• _What to work on_
In the data below, which lines hold "reaction"? Copy every one.

[Saved data entries]
........

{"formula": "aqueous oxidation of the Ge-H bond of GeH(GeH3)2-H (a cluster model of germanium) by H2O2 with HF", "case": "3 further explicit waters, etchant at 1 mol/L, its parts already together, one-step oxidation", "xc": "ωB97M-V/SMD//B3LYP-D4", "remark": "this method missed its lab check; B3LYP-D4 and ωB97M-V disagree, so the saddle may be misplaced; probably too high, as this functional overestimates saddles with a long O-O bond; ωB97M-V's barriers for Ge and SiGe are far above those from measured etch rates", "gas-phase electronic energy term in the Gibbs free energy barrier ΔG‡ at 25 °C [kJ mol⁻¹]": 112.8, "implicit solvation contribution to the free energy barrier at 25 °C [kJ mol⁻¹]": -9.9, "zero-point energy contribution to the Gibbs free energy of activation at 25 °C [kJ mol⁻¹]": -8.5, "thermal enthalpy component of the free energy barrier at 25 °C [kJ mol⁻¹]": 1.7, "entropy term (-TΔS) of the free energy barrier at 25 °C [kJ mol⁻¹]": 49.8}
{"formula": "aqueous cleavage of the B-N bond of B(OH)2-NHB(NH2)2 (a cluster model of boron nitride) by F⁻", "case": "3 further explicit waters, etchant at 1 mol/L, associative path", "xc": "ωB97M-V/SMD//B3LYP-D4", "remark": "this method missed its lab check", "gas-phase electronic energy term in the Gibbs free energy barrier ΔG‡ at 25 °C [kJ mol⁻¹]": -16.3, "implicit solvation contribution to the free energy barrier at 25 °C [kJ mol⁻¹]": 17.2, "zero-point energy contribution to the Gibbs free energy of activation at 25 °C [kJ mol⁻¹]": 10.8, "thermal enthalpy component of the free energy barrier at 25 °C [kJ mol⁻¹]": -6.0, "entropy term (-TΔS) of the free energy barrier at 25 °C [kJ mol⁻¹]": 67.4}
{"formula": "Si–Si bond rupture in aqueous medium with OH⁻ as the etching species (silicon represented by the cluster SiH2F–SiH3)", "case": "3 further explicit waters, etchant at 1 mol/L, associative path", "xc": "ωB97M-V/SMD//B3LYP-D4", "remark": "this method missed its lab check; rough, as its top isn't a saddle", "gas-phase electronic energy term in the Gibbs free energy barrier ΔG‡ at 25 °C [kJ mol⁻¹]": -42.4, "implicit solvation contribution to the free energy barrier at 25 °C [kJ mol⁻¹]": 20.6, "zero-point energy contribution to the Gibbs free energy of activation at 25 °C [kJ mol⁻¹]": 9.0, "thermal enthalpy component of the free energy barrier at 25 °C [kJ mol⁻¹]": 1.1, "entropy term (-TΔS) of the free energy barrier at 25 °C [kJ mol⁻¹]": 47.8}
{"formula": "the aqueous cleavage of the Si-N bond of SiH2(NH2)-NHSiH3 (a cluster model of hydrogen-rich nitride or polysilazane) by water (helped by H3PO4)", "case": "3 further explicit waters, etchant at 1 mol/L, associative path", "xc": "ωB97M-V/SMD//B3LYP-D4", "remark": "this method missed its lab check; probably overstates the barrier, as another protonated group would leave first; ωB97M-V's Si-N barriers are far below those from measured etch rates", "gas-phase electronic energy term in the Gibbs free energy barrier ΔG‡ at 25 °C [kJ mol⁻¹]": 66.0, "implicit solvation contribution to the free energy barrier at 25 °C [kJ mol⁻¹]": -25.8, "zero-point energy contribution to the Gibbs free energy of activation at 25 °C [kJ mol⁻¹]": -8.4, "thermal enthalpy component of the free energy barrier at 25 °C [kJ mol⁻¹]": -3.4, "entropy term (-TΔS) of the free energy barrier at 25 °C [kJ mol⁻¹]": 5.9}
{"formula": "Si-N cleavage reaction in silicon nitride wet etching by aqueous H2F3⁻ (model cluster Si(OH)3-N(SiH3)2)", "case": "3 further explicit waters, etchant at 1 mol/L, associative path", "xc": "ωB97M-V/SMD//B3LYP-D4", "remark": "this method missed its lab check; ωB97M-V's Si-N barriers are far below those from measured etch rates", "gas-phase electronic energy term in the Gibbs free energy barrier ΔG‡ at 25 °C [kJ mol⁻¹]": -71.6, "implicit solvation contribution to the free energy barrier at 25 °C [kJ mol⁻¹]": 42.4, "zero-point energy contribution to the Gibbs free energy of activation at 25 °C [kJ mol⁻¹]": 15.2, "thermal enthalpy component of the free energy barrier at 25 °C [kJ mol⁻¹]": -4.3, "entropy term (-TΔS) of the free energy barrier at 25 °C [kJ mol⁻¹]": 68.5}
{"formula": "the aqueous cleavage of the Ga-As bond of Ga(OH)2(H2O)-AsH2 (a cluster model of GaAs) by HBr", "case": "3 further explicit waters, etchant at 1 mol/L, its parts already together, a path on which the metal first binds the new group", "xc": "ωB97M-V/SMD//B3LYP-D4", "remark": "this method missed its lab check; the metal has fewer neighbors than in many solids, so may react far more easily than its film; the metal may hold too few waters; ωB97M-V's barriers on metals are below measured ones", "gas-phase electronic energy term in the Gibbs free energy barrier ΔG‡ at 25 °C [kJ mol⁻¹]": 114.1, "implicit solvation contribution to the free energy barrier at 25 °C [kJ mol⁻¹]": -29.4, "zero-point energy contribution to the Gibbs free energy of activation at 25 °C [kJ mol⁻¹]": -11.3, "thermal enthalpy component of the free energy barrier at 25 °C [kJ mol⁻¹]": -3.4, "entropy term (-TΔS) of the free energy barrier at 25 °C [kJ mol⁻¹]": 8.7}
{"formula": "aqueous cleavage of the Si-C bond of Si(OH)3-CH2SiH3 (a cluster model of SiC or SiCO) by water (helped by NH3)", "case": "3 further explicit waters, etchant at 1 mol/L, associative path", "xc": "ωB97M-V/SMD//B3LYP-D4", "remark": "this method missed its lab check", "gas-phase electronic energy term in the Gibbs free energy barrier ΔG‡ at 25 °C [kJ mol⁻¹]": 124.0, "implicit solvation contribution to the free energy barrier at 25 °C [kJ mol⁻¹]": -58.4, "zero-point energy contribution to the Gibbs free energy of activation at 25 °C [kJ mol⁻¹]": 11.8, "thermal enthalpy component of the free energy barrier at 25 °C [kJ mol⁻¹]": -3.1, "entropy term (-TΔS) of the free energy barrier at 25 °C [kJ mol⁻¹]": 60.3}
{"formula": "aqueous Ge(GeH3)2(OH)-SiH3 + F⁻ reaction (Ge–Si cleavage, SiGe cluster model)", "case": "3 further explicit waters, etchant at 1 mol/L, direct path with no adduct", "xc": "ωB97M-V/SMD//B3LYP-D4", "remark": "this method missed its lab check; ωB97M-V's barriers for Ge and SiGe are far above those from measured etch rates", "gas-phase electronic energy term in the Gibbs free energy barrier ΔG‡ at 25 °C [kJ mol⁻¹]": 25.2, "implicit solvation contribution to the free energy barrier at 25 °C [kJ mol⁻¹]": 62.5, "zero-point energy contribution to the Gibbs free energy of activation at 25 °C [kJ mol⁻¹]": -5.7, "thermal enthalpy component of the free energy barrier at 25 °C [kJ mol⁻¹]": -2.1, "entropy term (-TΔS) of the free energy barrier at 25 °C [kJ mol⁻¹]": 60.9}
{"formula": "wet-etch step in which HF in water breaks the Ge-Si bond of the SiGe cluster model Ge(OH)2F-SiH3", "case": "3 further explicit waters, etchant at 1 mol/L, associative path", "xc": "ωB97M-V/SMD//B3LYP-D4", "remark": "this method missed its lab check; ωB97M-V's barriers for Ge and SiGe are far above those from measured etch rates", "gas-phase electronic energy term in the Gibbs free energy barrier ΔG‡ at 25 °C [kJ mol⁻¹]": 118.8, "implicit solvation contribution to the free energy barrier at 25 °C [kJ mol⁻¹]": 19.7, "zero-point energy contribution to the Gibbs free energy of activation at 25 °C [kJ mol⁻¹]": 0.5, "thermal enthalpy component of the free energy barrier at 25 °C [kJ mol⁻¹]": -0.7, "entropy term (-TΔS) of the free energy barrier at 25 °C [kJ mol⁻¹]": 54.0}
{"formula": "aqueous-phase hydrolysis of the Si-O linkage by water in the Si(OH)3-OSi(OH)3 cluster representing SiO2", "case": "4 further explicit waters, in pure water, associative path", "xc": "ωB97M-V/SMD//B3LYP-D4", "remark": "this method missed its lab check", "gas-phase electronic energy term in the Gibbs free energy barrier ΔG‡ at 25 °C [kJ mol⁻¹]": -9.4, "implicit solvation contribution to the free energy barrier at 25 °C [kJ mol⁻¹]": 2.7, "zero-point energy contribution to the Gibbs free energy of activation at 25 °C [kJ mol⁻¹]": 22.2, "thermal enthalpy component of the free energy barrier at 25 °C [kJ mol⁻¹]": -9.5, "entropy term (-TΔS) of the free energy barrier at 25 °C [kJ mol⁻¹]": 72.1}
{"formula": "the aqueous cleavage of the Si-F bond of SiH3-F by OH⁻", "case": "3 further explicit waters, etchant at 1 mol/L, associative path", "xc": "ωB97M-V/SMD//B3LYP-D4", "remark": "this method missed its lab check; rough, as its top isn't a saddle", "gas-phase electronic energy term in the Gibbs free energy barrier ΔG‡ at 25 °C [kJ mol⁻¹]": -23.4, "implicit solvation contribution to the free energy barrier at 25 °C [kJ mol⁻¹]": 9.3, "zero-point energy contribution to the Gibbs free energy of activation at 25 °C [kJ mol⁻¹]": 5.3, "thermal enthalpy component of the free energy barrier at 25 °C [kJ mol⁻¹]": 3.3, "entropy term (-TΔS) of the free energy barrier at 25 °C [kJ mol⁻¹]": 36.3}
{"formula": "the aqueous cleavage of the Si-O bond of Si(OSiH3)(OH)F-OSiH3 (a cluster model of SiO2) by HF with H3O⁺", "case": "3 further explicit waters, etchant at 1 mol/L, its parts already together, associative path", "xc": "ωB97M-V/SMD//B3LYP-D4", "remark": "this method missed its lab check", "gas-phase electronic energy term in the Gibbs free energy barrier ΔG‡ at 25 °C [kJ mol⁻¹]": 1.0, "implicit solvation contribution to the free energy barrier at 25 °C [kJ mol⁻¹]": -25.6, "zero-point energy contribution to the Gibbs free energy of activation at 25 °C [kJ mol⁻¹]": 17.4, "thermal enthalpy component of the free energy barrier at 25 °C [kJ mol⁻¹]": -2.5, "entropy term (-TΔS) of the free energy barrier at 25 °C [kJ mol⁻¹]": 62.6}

........

• _Task result_
{"formula": "Si-N cleavage reaction in silicon nitride wet etching by aqueous H2F3⁻ (model cluster Si(OH)3-N(SiH3)2)", "case": "3 further explicit waters, etchant at 1 mol/L, associative path", "xc": "ωB97M-V/SMD//B3LYP-D4", "remark": "this method missed its lab check; ωB97M-V's Si-N barriers are far below those from measured etch rates", "gas-phase electronic energy term in the Gibbs free energy barrier ΔG‡ at 25 °C [kJ mol⁻¹]": -71.6, "implicit solvation contribution to the free energy barrier at 25 °C [kJ mol⁻¹]": 42.4, "zero-point energy contribution to the Gibbs free energy of activation at 25 °C [kJ mol⁻¹]": 15.2, "thermal enthalpy component of the free energy barrier at 25 °C [kJ mol⁻¹]": -4.3, "entropy term (-TΔS) of the free energy barrier at 25 °C [kJ mol⁻¹]": 68.5}
{"formula": "aqueous Ge(GeH3)2(OH)-SiH3 + F⁻ reaction (Ge–Si cleavage, SiGe cluster model)", "case": "3 further explicit waters, etchant at 1 mol/L, direct path with no adduct", "xc": "ωB97M-V/SMD//B3LYP-D4", "remark": "this method missed its lab check; ωB97M-V's barriers for Ge and SiGe are far above those from measured etch rates", "gas-phase electronic energy term in the Gibbs free energy barrier ΔG‡ at 25 °C [kJ mol⁻¹]": 25.2, "implicit solvation contribution to the free energy barrier at 25 °C [kJ mol⁻¹]": 62.5, "zero-point energy contribution to the Gibbs free energy of activation at 25 °C [kJ mol⁻¹]": -5.7, "thermal enthalpy component of the free energy barrier at 25 °C [kJ mol⁻¹]": -2.1, "entropy term (-TΔS) of the free energy barrier at 25 °C [kJ mol⁻¹]": 60.9}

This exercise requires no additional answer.